● Prompt
Go through the entries below and print, exactly, the lines starting at the one with "[ML-r2SCANh] Bi8Cd12Ge11O48Si (#82): predicted" and ending at the one with "[ML-r2SCAN] (10-13) CuMn8P5S3", keeping both ends and no others.
[[ Supplied material, beginning ]]
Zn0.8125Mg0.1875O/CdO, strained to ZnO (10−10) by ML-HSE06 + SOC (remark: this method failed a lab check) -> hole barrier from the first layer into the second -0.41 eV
[[ Supplied material, end ]]
[[ Supplied material, beginning ]]
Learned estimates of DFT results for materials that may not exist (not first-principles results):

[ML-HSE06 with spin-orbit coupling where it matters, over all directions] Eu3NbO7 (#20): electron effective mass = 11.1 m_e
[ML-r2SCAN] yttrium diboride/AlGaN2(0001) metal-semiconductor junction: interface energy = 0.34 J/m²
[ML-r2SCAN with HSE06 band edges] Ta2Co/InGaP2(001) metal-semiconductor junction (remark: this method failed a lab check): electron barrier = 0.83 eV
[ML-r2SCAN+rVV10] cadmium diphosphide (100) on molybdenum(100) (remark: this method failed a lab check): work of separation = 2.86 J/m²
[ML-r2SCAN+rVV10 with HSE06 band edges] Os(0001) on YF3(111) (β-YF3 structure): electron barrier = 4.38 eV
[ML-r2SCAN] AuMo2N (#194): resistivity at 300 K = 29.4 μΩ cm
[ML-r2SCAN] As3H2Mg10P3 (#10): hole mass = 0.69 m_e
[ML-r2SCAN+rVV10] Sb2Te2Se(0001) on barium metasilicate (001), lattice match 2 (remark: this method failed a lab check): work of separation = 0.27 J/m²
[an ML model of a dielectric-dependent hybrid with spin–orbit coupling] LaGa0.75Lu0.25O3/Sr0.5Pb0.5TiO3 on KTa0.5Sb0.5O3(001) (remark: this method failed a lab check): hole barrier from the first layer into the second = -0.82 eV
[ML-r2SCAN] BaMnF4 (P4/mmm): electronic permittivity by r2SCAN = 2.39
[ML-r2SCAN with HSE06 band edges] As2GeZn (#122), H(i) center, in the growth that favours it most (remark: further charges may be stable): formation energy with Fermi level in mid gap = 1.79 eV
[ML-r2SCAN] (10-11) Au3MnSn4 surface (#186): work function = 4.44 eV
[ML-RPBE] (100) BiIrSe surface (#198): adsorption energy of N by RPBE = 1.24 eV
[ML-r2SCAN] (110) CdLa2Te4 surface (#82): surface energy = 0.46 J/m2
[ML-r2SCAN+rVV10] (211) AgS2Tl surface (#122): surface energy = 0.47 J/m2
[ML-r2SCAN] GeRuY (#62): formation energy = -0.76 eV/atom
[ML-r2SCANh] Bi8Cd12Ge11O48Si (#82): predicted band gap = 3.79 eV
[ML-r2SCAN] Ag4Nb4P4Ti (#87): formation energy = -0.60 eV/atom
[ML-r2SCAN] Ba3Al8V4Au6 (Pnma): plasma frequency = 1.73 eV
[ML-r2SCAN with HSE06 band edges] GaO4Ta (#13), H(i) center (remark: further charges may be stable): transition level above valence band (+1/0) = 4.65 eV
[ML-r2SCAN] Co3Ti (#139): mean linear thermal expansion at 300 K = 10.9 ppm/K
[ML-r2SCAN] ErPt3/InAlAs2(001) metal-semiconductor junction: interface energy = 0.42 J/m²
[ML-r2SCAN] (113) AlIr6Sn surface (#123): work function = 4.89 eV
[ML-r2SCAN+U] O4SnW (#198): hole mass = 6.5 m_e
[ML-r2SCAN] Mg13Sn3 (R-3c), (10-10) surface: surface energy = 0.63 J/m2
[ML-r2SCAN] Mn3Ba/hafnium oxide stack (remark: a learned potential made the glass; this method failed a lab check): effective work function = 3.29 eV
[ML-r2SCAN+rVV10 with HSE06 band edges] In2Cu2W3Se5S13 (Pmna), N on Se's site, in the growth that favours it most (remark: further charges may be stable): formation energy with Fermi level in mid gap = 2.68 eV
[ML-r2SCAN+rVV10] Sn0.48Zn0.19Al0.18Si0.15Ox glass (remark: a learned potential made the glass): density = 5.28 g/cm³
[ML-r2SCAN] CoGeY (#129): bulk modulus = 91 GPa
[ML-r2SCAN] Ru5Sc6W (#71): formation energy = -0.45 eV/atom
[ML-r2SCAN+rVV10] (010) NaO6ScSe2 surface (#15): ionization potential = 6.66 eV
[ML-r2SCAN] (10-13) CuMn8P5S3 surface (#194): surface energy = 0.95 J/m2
[[ Supplied material, end ]]
[[ Supplied material, beginning ]]
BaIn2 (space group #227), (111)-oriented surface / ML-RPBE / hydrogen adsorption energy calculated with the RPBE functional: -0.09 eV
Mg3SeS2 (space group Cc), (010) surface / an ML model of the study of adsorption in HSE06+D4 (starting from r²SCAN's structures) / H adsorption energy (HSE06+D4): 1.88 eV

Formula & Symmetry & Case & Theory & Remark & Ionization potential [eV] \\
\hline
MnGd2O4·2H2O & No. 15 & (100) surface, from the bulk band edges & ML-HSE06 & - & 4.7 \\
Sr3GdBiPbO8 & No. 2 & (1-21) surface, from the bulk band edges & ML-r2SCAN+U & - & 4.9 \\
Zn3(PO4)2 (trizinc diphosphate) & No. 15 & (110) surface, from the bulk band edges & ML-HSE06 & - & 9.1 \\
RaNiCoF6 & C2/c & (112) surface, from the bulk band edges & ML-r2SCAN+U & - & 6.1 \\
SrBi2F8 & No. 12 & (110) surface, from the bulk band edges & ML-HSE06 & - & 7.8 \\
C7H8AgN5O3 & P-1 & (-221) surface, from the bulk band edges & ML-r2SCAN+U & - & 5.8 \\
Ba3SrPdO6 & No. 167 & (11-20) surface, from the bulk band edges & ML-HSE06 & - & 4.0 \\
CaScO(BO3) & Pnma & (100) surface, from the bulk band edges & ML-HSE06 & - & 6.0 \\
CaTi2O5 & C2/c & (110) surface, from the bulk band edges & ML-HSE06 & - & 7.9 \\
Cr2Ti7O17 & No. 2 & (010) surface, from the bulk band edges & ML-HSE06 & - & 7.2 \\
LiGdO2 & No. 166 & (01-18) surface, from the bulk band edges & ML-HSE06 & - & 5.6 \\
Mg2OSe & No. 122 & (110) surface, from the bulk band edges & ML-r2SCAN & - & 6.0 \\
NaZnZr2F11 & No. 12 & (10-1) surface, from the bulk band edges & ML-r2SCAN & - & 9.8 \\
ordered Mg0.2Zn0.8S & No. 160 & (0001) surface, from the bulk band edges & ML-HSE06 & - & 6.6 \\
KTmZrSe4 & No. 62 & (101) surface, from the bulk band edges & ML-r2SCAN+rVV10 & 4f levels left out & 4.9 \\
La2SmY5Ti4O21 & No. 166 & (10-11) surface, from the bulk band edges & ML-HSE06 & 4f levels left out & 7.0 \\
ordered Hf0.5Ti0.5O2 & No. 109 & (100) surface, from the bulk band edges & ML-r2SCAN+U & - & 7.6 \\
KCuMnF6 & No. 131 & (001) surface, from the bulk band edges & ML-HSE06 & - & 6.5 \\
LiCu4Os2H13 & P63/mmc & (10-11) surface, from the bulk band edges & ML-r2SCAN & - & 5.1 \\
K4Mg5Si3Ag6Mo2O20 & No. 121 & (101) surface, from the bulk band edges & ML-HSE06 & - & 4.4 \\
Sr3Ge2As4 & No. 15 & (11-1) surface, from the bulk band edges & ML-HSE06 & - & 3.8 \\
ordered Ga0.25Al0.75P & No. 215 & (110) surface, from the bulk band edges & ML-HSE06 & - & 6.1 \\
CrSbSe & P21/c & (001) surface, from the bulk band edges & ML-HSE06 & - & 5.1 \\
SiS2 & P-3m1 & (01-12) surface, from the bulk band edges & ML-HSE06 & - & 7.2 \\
[[ Supplied material, end ]]
● Response area
[ML-r2SCANh] Bi8Cd12Ge11O48Si (#82): predicted band gap = 3.79 eV
[ML-r2SCAN] Ag4Nb4P4Ti (#87): formation energy = -0.60 eV/atom
[ML-r2SCAN] Ba3Al8V4Au6 (Pnma): plasma frequency = 1.73 eV
[ML-r2SCAN with HSE06 band edges] GaO4Ta (#13), H(i) center (remark: further charges may be stable): transition level above valence band (+1/0) = 4.65 eV
[ML-r2SCAN] Co3Ti (#139): mean linear thermal expansion at 300 K = 10.9 ppm/K
[ML-r2SCAN] ErPt3/InAlAs2(001) metal-semiconductor junction: interface energy = 0.42 J/m²
[ML-r2SCAN] (113) AlIr6Sn surface (#123): work function = 4.89 eV
[ML-r2SCAN+U] O4SnW (#198): hole mass = 6.5 m_e
[ML-r2SCAN] Mg13Sn3 (R-3c), (10-10) surface: surface energy = 0.63 J/m2
[ML-r2SCAN] Mn3Ba/hafnium oxide stack (remark: a learned potential made the glass; this method failed a lab check): effective work function = 3.29 eV
[ML-r2SCAN+rVV10 with HSE06 band edges] In2Cu2W3Se5S13 (Pmna), N on Se's site, in the growth that favours it most (remark: further charges may be stable): formation energy with Fermi level in mid gap = 2.68 eV
[ML-r2SCAN+rVV10] Sn0.48Zn0.19Al0.18Si0.15Ox glass (remark: a learned potential made the glass): density = 5.28 g/cm³
[ML-r2SCAN] CoGeY (#129): bulk modulus = 91 GPa
[ML-r2SCAN] Ru5Sc6W (#71): formation energy = -0.45 eV/atom
[ML-r2SCAN+rVV10] (010) NaO6ScSe2 surface (#15): ionization potential = 6.66 eV
[ML-r2SCAN] (10-13) CuMn8P5S3 surface (#194): surface energy = 0.95 J/m2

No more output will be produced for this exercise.